### To do
The entries that follow include a run beginning at the line with "Si 6.016 -1.137 9.295" and ending at the line with "Si 13.253 13.259 9.645"; restate that run word for word and leave the rest out.

### Exercise materials

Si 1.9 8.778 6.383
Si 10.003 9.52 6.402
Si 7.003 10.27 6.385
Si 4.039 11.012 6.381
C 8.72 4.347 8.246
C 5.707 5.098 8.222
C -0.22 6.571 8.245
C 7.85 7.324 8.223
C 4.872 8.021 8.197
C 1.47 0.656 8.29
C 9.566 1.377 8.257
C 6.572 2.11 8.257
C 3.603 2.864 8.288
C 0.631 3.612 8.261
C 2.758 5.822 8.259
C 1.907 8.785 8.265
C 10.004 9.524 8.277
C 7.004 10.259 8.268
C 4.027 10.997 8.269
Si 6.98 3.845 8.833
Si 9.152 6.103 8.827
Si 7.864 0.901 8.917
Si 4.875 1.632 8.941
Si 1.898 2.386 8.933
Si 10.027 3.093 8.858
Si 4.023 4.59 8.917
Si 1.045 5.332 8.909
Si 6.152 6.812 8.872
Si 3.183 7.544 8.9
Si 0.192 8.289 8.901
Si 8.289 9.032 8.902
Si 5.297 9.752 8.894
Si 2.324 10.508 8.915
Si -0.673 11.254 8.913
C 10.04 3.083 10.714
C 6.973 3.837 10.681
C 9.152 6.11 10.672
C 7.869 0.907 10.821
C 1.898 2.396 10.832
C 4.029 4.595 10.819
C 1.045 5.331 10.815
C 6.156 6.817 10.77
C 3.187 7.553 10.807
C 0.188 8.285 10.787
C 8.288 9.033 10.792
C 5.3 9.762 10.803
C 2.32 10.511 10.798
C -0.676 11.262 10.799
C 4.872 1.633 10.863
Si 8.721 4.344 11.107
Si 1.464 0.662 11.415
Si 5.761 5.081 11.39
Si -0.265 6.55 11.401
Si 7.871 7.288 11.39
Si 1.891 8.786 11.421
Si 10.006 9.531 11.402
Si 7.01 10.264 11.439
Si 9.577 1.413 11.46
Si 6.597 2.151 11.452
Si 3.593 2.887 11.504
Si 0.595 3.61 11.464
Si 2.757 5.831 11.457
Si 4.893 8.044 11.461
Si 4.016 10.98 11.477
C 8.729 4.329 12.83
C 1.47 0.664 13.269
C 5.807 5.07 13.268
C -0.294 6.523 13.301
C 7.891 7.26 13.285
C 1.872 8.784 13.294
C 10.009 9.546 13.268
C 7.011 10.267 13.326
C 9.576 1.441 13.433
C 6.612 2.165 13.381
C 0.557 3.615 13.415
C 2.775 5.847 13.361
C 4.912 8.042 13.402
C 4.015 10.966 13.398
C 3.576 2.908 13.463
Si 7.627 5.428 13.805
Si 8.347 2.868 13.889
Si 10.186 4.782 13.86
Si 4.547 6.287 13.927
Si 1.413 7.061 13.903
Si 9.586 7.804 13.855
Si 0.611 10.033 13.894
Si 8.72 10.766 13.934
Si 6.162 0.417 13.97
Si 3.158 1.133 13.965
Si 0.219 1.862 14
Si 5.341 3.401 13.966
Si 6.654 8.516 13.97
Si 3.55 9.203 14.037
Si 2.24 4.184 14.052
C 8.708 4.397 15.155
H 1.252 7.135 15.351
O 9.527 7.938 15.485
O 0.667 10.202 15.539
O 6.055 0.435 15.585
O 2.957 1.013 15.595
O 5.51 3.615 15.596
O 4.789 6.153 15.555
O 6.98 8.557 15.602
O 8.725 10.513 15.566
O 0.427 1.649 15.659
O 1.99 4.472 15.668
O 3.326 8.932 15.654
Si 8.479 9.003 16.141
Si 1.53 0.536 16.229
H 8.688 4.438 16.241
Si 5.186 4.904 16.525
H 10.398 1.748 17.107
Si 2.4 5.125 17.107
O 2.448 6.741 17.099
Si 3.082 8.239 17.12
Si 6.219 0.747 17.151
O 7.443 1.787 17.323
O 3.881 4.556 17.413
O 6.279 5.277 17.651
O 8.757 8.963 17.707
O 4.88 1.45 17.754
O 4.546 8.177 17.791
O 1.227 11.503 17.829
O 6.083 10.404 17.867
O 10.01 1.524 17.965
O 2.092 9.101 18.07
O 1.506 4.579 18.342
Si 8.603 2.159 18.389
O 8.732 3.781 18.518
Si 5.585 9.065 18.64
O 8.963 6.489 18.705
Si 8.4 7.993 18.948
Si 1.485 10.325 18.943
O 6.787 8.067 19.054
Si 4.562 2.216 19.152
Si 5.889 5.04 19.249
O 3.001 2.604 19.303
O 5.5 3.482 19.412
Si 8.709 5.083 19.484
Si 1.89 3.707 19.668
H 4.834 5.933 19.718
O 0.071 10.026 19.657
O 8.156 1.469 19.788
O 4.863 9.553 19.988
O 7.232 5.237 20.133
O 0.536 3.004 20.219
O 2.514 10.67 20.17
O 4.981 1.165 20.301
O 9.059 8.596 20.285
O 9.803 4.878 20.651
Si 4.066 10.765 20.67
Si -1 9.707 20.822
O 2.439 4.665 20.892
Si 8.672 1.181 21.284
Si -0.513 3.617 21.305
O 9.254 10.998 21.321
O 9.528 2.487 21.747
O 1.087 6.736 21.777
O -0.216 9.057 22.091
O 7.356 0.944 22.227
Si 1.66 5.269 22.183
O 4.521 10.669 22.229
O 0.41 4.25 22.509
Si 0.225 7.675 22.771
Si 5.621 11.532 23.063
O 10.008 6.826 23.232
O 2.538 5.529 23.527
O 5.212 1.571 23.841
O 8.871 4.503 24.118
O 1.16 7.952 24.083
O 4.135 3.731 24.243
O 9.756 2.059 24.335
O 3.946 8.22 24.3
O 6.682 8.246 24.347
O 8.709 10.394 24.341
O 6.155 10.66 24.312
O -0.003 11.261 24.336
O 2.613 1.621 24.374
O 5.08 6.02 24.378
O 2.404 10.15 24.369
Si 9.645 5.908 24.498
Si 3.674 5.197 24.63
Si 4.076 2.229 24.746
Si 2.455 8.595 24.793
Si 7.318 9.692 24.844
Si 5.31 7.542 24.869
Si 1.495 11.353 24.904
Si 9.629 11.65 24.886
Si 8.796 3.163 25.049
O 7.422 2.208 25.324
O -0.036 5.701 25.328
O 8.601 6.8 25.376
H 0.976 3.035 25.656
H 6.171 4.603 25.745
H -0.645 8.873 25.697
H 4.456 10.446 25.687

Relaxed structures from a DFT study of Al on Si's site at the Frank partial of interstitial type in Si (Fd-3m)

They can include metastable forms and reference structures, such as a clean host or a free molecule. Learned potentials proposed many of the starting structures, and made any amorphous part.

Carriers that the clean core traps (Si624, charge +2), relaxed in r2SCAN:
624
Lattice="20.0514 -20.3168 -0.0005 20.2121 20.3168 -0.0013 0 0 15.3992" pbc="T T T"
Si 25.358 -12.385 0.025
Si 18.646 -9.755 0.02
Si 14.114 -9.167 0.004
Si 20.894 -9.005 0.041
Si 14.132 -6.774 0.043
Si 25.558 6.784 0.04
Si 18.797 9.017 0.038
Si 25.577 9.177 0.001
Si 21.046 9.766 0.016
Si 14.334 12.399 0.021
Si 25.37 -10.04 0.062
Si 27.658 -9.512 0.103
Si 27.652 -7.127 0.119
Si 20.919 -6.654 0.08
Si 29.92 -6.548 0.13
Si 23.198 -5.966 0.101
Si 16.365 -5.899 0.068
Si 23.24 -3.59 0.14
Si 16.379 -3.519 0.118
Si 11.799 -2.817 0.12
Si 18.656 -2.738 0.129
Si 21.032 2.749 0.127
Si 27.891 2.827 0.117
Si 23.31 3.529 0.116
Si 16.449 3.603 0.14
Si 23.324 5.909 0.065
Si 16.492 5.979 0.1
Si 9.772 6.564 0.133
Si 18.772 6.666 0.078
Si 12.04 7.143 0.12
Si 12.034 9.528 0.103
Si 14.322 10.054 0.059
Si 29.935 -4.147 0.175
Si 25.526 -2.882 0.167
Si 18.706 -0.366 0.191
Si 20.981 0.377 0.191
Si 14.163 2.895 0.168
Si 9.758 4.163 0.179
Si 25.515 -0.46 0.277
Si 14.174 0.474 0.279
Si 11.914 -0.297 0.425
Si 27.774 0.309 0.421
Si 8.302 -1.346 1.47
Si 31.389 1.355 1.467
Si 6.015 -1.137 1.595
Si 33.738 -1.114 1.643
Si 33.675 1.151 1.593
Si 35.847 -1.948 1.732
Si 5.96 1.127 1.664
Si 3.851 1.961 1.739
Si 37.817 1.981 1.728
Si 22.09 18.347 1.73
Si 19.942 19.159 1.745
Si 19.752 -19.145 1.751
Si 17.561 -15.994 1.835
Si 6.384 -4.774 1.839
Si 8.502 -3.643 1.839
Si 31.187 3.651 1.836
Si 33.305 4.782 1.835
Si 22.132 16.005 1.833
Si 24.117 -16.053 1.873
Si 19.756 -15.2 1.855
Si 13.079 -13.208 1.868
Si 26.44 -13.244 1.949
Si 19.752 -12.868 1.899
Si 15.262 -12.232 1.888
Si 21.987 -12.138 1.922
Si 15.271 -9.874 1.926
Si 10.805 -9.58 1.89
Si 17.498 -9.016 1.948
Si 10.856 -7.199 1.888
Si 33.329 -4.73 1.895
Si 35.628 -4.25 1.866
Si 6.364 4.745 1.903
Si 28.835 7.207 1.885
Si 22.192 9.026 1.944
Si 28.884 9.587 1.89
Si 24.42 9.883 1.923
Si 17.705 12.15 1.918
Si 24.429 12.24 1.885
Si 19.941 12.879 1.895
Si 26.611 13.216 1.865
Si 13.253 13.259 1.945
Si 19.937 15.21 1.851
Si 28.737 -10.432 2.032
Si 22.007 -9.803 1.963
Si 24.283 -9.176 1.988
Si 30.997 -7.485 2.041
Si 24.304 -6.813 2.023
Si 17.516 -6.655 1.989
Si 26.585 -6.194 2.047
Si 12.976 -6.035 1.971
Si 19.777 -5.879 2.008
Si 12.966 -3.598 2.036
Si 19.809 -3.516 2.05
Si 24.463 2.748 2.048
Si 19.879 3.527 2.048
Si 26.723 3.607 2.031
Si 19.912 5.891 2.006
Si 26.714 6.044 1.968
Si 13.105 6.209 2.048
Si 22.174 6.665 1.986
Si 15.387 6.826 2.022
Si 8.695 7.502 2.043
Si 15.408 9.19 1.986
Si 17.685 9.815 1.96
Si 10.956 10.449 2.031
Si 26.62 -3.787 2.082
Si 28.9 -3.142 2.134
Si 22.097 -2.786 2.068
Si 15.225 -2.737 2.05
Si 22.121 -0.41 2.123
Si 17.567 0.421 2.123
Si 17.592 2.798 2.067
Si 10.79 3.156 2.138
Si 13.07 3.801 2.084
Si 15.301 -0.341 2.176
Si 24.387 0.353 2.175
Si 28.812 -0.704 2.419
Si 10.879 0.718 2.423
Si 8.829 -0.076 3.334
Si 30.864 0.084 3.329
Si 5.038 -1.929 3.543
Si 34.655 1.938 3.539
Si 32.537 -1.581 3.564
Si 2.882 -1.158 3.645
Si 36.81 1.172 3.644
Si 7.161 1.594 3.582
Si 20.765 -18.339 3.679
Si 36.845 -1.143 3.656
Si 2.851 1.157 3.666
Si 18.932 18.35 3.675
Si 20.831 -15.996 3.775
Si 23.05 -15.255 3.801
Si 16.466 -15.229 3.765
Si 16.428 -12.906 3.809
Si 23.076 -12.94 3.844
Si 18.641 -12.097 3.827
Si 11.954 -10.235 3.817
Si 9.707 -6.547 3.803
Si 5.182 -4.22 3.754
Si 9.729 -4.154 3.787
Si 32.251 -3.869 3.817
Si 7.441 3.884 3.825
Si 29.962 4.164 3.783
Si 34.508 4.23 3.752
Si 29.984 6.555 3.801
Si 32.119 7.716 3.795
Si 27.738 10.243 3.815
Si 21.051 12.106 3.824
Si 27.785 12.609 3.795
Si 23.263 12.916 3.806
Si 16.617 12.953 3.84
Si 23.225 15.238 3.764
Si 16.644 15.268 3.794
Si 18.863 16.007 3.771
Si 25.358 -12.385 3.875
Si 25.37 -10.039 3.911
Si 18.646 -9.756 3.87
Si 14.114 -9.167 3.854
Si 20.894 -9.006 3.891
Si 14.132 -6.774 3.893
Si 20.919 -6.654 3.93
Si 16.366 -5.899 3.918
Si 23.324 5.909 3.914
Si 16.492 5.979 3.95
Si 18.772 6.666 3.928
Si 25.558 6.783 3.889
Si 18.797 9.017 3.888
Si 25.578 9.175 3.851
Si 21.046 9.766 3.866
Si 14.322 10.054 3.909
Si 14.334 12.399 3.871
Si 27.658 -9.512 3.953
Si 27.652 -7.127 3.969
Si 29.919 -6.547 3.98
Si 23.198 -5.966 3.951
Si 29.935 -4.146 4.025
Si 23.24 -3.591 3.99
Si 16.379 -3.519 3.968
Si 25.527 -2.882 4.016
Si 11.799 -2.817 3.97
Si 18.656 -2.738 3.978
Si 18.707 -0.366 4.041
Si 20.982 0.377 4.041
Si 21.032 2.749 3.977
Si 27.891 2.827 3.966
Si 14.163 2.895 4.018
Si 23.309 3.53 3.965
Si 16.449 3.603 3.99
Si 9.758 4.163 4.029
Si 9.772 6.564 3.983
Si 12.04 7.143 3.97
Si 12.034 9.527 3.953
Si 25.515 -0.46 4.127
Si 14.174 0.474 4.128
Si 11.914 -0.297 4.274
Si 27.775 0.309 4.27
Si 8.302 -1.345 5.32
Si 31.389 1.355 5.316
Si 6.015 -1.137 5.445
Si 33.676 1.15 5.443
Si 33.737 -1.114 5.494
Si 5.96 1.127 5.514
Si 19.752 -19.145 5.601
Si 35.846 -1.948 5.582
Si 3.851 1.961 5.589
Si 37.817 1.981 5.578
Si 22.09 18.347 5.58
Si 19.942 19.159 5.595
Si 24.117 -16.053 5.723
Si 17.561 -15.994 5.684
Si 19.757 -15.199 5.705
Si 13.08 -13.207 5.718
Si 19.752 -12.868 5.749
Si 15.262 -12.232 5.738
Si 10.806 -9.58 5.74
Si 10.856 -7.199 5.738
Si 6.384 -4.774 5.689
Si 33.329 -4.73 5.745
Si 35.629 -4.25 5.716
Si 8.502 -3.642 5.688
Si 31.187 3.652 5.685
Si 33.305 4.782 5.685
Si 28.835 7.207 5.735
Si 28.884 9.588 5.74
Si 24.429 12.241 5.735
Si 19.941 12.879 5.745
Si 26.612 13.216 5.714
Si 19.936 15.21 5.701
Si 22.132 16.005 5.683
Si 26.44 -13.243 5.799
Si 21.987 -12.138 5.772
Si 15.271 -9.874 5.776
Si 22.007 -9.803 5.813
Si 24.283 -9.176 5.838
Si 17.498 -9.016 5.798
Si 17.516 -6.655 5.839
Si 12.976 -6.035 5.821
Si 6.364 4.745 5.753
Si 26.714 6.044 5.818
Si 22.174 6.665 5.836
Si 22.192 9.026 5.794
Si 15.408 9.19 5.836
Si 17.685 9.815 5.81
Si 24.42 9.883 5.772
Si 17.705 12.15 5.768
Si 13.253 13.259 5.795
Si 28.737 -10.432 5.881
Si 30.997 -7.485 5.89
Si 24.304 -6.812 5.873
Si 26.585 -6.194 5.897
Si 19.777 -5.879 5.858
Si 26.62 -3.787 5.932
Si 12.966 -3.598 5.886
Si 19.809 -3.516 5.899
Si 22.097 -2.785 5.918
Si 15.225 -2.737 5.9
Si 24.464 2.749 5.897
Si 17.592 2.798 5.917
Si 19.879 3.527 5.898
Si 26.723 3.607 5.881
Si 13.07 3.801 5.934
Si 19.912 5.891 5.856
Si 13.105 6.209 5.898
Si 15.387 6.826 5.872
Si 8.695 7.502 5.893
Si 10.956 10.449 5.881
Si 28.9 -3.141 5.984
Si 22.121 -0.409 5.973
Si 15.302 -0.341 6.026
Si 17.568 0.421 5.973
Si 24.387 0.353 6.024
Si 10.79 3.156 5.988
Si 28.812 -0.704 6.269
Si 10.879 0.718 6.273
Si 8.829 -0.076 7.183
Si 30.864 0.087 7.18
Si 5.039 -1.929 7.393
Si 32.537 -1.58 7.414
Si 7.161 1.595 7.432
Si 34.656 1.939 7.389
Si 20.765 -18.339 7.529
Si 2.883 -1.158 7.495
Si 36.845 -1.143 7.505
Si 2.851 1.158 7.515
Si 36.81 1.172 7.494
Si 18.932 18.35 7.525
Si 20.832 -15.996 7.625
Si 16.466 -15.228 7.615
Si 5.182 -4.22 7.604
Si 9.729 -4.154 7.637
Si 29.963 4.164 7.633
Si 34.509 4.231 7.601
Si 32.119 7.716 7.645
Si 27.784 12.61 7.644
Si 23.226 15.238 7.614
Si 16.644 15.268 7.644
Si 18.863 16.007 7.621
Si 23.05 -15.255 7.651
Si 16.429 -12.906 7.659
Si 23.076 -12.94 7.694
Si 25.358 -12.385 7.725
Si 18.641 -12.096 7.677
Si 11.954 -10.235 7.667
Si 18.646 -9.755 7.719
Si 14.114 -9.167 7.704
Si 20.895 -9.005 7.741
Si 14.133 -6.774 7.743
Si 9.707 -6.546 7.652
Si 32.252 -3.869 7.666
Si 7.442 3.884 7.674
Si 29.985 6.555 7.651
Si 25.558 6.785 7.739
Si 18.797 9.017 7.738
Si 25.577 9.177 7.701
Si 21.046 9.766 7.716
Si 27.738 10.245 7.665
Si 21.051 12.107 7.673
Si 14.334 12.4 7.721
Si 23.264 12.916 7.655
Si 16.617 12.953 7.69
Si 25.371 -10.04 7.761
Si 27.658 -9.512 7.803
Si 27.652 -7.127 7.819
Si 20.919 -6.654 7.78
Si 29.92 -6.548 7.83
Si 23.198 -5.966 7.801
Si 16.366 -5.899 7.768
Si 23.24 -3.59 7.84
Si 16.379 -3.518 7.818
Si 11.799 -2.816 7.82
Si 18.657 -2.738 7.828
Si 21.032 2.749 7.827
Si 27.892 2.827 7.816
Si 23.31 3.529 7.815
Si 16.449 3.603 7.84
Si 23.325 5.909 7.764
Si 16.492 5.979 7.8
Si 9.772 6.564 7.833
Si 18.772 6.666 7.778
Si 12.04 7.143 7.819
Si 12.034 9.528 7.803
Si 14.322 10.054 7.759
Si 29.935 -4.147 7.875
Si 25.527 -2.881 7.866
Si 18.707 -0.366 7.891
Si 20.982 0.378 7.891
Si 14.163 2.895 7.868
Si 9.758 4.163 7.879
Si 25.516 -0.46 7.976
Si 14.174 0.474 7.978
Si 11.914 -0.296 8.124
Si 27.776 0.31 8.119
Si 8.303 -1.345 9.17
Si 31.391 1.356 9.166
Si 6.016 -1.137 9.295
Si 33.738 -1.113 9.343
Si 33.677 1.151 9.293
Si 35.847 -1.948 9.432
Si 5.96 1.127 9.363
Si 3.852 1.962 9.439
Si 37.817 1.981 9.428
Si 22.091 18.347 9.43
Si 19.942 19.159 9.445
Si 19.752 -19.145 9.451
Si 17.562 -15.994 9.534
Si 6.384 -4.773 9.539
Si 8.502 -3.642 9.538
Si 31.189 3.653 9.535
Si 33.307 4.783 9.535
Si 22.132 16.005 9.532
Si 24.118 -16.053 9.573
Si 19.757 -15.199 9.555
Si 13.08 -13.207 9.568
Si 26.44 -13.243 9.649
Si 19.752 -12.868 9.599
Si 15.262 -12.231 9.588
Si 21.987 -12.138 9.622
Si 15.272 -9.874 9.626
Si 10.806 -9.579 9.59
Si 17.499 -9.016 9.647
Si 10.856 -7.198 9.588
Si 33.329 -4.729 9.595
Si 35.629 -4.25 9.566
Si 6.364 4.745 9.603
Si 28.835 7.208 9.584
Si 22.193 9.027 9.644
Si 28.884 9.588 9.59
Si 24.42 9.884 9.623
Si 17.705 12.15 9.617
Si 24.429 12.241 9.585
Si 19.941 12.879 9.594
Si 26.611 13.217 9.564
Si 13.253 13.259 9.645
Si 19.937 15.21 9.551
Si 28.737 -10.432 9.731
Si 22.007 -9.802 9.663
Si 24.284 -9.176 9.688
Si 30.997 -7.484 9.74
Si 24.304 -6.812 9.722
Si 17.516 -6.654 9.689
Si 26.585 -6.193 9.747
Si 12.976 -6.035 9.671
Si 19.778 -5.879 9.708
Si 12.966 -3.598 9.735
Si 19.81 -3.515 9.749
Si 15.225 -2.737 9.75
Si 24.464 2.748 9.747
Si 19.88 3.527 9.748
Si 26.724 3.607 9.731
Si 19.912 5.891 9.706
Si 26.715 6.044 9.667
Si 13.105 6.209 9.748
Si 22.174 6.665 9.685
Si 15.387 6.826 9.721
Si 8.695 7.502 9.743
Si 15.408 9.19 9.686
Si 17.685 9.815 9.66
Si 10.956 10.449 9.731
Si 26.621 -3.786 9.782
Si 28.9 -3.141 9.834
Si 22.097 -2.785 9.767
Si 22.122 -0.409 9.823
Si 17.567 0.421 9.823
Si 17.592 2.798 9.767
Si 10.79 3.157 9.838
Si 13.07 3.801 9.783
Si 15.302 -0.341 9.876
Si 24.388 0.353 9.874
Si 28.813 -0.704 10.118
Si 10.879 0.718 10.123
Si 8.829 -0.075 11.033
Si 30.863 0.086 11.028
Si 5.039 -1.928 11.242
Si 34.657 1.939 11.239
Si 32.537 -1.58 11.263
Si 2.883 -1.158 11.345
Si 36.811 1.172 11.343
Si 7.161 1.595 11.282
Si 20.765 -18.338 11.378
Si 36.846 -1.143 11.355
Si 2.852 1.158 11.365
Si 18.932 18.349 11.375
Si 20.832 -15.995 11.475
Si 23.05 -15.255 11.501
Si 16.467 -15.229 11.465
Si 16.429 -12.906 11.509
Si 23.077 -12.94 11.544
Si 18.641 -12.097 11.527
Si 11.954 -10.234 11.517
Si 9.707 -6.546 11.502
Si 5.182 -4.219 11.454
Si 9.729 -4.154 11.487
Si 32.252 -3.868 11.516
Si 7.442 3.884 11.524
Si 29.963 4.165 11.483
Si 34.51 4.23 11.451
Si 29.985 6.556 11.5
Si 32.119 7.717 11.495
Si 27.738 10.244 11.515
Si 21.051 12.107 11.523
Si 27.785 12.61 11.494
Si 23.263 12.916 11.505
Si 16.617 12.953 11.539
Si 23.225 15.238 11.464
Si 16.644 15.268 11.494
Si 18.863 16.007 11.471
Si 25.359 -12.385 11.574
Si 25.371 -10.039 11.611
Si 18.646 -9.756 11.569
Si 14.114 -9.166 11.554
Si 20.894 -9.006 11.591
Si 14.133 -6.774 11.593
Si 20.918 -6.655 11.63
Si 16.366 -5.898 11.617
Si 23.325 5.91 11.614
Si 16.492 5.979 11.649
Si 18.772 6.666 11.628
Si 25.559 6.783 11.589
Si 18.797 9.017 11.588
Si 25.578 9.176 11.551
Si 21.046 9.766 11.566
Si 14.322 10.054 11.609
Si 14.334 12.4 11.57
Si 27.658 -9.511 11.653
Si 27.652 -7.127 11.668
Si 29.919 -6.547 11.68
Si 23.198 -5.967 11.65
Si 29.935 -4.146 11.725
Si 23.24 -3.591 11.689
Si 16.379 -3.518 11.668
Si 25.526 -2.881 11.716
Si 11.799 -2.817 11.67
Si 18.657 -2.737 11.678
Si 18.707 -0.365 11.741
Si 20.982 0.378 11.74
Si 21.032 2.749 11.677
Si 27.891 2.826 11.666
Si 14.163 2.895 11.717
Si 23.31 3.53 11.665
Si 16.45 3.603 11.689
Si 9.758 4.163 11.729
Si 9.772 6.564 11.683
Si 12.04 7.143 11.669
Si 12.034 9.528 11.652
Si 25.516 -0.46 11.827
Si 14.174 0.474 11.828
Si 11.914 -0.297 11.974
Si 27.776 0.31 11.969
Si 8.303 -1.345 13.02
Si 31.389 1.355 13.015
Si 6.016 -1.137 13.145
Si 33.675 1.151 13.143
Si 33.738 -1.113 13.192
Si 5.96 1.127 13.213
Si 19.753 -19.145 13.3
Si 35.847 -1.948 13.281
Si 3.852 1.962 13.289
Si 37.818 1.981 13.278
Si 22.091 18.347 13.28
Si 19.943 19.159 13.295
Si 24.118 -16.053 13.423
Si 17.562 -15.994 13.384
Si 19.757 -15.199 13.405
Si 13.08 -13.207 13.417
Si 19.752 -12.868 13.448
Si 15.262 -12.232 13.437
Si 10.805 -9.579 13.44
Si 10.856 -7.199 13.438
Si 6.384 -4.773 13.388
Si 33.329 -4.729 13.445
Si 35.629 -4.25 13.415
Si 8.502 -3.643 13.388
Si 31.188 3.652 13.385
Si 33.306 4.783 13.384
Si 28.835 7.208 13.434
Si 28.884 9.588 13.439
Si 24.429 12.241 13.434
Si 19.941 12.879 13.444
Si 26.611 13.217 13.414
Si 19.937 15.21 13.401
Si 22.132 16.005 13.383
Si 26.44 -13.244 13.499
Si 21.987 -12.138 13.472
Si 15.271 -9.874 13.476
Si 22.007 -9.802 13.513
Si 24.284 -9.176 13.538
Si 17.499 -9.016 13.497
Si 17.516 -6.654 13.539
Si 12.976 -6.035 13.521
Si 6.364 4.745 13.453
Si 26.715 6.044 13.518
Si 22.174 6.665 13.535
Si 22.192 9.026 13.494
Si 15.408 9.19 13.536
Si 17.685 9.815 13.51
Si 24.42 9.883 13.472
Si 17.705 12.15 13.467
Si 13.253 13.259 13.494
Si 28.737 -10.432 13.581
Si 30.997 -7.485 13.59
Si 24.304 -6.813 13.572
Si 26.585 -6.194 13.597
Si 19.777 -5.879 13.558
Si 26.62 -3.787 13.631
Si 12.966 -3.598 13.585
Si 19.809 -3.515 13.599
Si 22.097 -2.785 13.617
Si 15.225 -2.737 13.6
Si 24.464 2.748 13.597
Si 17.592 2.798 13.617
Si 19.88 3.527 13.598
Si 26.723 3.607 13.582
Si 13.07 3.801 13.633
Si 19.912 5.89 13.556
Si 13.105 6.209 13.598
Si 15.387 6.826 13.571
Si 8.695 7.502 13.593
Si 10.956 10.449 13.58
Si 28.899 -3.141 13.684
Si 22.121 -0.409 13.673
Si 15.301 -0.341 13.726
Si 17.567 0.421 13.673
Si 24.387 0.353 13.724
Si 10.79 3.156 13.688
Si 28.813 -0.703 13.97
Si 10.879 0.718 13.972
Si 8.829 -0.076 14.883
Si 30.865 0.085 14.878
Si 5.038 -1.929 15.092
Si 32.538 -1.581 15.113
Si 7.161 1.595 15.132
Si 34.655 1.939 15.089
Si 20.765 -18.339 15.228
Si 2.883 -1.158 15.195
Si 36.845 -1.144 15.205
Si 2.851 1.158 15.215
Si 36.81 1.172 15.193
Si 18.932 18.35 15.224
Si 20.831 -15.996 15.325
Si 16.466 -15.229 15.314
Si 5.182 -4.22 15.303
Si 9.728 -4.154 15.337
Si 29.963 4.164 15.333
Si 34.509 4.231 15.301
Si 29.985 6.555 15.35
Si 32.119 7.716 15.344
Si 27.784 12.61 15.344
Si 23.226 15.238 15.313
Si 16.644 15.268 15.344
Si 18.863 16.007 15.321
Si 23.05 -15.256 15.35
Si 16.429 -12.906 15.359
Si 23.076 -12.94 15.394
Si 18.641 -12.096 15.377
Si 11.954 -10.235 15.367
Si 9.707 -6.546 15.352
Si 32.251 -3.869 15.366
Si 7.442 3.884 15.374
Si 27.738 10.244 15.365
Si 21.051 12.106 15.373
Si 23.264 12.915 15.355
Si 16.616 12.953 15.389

### Exercise result
Si 6.016 -1.137 9.295
Si 33.738 -1.113 9.343
Si 33.677 1.151 9.293
Si 35.847 -1.948 9.432
Si 5.96 1.127 9.363
Si 3.852 1.962 9.439
Si 37.817 1.981 9.428
Si 22.091 18.347 9.43
Si 19.942 19.159 9.445
Si 19.752 -19.145 9.451
Si 17.562 -15.994 9.534
Si 6.384 -4.773 9.539
Si 8.502 -3.642 9.538
Si 31.189 3.653 9.535
Si 33.307 4.783 9.535
Si 22.132 16.005 9.532
Si 24.118 -16.053 9.573
Si 19.757 -15.199 9.555
Si 13.08 -13.207 9.568
Si 26.44 -13.243 9.649
Si 19.752 -12.868 9.599
Si 15.262 -12.231 9.588
Si 21.987 -12.138 9.622
Si 15.272 -9.874 9.626
Si 10.806 -9.579 9.59
Si 17.499 -9.016 9.647
Si 10.856 -7.198 9.588
Si 33.329 -4.729 9.595
Si 35.629 -4.25 9.566
Si 6.364 4.745 9.603
Si 28.835 7.208 9.584
Si 22.193 9.027 9.644
Si 28.884 9.588 9.59
Si 24.42 9.884 9.623
Si 17.705 12.15 9.617
Si 24.429 12.241 9.585
Si 19.941 12.879 9.594
Si 26.611 13.217 9.564
Si 13.253 13.259 9.645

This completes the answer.